- _What the task asks_: Using the entries that follow, write out the line containing "estimated band-gap deformation potential dE_g/d ln V: 1.43", the line containing "Tl4V2Se11 in P-1", and every line between them, exactly and nothing else.

- _Records to use_:

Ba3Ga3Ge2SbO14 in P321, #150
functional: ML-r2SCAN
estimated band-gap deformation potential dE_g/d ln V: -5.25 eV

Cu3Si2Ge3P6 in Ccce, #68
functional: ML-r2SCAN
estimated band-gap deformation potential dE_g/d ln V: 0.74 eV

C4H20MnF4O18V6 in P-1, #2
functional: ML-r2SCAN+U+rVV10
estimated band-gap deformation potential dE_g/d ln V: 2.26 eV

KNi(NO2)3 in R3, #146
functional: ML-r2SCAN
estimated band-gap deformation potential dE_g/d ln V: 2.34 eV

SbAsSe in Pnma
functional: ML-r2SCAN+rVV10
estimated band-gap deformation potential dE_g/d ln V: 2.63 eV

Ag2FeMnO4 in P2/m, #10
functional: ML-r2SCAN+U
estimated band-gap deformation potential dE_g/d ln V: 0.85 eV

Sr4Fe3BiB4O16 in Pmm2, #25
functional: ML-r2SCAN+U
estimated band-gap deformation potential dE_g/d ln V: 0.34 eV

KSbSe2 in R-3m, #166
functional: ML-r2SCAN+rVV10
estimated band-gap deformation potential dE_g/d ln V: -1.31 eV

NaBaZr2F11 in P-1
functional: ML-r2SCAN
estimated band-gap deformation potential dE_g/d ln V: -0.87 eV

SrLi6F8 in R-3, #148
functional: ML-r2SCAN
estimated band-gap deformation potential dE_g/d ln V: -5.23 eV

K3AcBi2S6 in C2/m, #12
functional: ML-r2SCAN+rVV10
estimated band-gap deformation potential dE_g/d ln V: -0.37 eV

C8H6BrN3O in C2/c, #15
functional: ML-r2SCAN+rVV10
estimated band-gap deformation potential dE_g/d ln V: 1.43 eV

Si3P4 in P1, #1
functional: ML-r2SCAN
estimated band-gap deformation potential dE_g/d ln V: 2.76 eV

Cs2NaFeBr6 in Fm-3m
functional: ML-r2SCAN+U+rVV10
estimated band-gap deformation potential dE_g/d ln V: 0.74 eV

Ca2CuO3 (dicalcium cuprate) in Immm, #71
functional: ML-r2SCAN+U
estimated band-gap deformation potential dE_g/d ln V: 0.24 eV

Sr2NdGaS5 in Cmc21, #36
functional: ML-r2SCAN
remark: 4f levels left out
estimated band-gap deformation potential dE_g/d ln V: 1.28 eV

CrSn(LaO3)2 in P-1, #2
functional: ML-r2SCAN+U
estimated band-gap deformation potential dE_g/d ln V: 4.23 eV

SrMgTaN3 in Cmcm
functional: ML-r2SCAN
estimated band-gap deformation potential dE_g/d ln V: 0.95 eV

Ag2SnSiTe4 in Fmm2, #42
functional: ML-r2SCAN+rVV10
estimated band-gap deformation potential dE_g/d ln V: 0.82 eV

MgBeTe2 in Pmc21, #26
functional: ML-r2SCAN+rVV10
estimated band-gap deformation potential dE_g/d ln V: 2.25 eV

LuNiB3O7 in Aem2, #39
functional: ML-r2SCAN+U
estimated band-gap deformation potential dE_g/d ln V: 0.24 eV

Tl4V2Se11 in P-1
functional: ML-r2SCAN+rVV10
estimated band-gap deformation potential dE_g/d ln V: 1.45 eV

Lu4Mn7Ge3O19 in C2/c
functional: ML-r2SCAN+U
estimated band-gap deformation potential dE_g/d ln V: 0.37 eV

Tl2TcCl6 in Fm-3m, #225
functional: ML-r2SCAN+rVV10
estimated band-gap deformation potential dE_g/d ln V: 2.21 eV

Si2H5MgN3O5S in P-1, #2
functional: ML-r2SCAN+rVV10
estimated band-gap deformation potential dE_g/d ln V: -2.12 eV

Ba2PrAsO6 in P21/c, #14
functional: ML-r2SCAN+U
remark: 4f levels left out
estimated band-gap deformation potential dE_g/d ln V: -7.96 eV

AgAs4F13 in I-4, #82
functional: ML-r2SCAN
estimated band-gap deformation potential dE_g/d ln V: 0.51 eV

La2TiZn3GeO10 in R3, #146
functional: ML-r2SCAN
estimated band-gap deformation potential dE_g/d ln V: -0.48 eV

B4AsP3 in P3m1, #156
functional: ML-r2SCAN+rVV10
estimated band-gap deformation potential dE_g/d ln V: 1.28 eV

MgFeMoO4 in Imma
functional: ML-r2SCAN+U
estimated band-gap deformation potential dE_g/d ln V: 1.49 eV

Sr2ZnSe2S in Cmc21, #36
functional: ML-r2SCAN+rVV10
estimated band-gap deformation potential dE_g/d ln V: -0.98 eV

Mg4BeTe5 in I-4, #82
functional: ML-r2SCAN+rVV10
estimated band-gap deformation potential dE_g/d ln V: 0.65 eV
* * *
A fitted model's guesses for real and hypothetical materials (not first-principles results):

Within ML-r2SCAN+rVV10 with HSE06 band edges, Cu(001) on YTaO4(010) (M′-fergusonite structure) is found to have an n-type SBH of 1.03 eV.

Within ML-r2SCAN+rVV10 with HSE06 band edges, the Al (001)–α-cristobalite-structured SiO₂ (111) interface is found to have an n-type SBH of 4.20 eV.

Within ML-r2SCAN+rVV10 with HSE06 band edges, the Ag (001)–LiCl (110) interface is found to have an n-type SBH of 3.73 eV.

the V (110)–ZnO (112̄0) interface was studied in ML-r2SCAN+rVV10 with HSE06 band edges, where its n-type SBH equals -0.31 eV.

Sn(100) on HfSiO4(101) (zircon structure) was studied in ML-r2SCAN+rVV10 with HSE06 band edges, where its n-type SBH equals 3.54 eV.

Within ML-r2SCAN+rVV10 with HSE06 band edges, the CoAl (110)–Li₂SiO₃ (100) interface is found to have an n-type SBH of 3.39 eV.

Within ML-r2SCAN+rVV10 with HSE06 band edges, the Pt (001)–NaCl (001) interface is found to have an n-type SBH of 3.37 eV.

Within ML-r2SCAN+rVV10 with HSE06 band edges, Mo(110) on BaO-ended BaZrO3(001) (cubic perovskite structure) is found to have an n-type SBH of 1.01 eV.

- _Result of this exercise_:
estimated band-gap deformation potential dE_g/d ln V: 1.43 eV

Si3P4 in P1, #1
functional: ML-r2SCAN
estimated band-gap deformation potential dE_g/d ln V: 2.76 eV

Cs2NaFeBr6 in Fm-3m
functional: ML-r2SCAN+U+rVV10
estimated band-gap deformation potential dE_g/d ln V: 0.74 eV

Ca2CuO3 (dicalcium cuprate) in Immm, #71
functional: ML-r2SCAN+U
estimated band-gap deformation potential dE_g/d ln V: 0.24 eV

Sr2NdGaS5 in Cmc21, #36
functional: ML-r2SCAN
remark: 4f levels left out
estimated band-gap deformation potential dE_g/d ln V: 1.28 eV

CrSn(LaO3)2 in P-1, #2
functional: ML-r2SCAN+U
estimated band-gap deformation potential dE_g/d ln V: 4.23 eV

SrMgTaN3 in Cmcm
functional: ML-r2SCAN
estimated band-gap deformation potential dE_g/d ln V: 0.95 eV

Ag2SnSiTe4 in Fmm2, #42
functional: ML-r2SCAN+rVV10
estimated band-gap deformation potential dE_g/d ln V: 0.82 eV

MgBeTe2 in Pmc21, #26
functional: ML-r2SCAN+rVV10
estimated band-gap deformation potential dE_g/d ln V: 2.25 eV

LuNiB3O7 in Aem2, #39
functional: ML-r2SCAN+U
estimated band-gap deformation potential dE_g/d ln V: 0.24 eV

Tl4V2Se11 in P-1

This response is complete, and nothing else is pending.